= About this task =
Reproduce the entire listing below verbatim.

= Exercise input =

***

RuRhAl$_2$ [Fm$\bar{3}$m], (110) surface plane, 4.2 Å slab; HSEsol; calculated band gap 0.00 eV
fluorite PuO$_2$, F dopant on an O site (FO), site fraction 1/16; PBEsol; cell parameter a 5.341 Å; average distance from the dopant site to its 4 nearest neighbors 2.378 Å; atomic volume change ΔΩ/Ω$_0$ 1.492 %
Ba$_3$Ca [P4/mmm], (110) surface plane, 13.5 Å slab; HSE06 (remark: doubtful: it includes the strain energy of another functional's geometry); γ$_{surf}$ 0.33 J m⁻²
VPt$_4$ [I4/m], (110) surface plane, 13.0 Å slab; r²SCAN+SOC (remark: doubtful: it includes the strain energy of another functional's geometry); γ$_{surf}$ 2.36 J m⁻²
Nb$_2$PdS$_6$ [C2/m]; r²SCAN+D3(BJ); K$_0$ 48 GPa
Lu3NiGa2Ge3 [P-62m]; PBEsol; E$_f$ -0.60 eV atom⁻¹
LaPdHg [P31m]; r2SCAN; cell parameter a 7.822 Å; c 4.039 Å
FrZnBi [P$\bar{6}$m2], (11$\bar{2}$0) surface plane, 9.4 Å slab; HSE06; ionisation energy 3.64 eV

***

= Output =
RuRhAl$_2$ [Fm$\bar{3}$m], (110) surface plane, 4.2 Å slab; HSEsol; calculated band gap 0.00 eV
fluorite PuO$_2$, F dopant on an O site (FO), site fraction 1/16; PBEsol; cell parameter a 5.341 Å; average distance from the dopant site to its 4 nearest neighbors 2.378 Å; atomic volume change ΔΩ/Ω$_0$ 1.492 %
Ba$_3$Ca [P4/mmm], (110) surface plane, 13.5 Å slab; HSE06 (remark: doubtful: it includes the strain energy of another functional's geometry); γ$_{surf}$ 0.33 J m⁻²
VPt$_4$ [I4/m], (110) surface plane, 13.0 Å slab; r²SCAN+SOC (remark: doubtful: it includes the strain energy of another functional's geometry); γ$_{surf}$ 2.36 J m⁻²
Nb$_2$PdS$_6$ [C2/m]; r²SCAN+D3(BJ); K$_0$ 48 GPa
Lu3NiGa2Ge3 [P-62m]; PBEsol; E$_f$ -0.60 eV atom⁻¹
LaPdHg [P31m]; r2SCAN; cell parameter a 7.822 Å; c 4.039 Å
FrZnBi [P$\bar{6}$m2], (11$\bar{2}$0) surface plane, 9.4 Å slab; HSE06; ionisation energy 3.64 eV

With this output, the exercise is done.